What the task requires: Word for word, transcribe every line below.

Entries supplied:
———

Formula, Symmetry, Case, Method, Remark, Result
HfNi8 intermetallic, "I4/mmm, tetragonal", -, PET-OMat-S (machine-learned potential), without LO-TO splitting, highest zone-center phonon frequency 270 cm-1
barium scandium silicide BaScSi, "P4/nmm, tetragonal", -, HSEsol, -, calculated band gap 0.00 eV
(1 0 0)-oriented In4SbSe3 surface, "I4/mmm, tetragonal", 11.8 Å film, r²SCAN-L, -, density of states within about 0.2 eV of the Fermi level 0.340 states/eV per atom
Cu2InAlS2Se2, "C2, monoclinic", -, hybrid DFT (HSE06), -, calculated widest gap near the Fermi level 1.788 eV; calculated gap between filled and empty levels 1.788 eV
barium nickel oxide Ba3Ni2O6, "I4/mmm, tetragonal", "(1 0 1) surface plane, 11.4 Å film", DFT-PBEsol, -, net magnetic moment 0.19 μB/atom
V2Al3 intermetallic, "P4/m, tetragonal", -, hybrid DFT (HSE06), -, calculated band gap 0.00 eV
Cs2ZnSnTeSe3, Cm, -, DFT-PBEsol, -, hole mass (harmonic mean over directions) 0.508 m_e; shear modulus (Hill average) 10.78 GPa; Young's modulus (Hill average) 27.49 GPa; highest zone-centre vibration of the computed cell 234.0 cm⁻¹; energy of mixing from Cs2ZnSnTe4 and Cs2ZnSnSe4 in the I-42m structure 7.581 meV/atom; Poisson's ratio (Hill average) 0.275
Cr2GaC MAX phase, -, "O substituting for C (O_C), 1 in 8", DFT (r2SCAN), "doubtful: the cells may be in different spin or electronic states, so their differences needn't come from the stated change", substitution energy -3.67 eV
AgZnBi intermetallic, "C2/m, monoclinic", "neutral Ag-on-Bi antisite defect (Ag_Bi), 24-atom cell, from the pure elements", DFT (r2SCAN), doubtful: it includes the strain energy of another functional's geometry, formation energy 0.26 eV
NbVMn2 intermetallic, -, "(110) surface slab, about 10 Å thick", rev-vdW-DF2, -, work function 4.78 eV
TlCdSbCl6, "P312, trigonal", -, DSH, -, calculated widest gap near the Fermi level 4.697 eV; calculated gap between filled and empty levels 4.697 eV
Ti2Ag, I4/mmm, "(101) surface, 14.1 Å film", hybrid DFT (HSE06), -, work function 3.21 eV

———

Output for this task:
Formula, Symmetry, Case, Method, Remark, Result
HfNi8 intermetallic, "I4/mmm, tetragonal", -, PET-OMat-S (machine-learned potential), without LO-TO splitting, highest zone-center phonon frequency 270 cm-1
barium scandium silicide BaScSi, "P4/nmm, tetragonal", -, HSEsol, -, calculated band gap 0.00 eV
(1 0 0)-oriented In4SbSe3 surface, "I4/mmm, tetragonal", 11.8 Å film, r²SCAN-L, -, density of states within about 0.2 eV of the Fermi level 0.340 states/eV per atom
Cu2InAlS2Se2, "C2, monoclinic", -, hybrid DFT (HSE06), -, calculated widest gap near the Fermi level 1.788 eV; calculated gap between filled and empty levels 1.788 eV
barium nickel oxide Ba3Ni2O6, "I4/mmm, tetragonal", "(1 0 1) surface plane, 11.4 Å film", DFT-PBEsol, -, net magnetic moment 0.19 μB/atom
V2Al3 intermetallic, "P4/m, tetragonal", -, hybrid DFT (HSE06), -, calculated band gap 0.00 eV
Cs2ZnSnTeSe3, Cm, -, DFT-PBEsol, -, hole mass (harmonic mean over directions) 0.508 m_e; shear modulus (Hill average) 10.78 GPa; Young's modulus (Hill average) 27.49 GPa; highest zone-centre vibration of the computed cell 234.0 cm⁻¹; energy of mixing from Cs2ZnSnTe4 and Cs2ZnSnSe4 in the I-42m structure 7.581 meV/atom; Poisson's ratio (Hill average) 0.275
Cr2GaC MAX phase, -, "O substituting for C (O_C), 1 in 8", DFT (r2SCAN), "doubtful: the cells may be in different spin or electronic states, so their differences needn't come from the stated change", substitution energy -3.67 eV
AgZnBi intermetallic, "C2/m, monoclinic", "neutral Ag-on-Bi antisite defect (Ag_Bi), 24-atom cell, from the pure elements", DFT (r2SCAN), doubtful: it includes the strain energy of another functional's geometry, formation energy 0.26 eV
NbVMn2 intermetallic, -, "(110) surface slab, about 10 Å thick", rev-vdW-DF2, -, work function 4.78 eV
TlCdSbCl6, "P312, trigonal", -, DSH, -, calculated widest gap near the Fermi level 4.697 eV; calculated gap between filled and empty levels 4.697 eV
Ti2Ag, I4/mmm, "(101) surface, 14.1 Å film", hybrid DFT (HSE06), -, work function 3.21 eV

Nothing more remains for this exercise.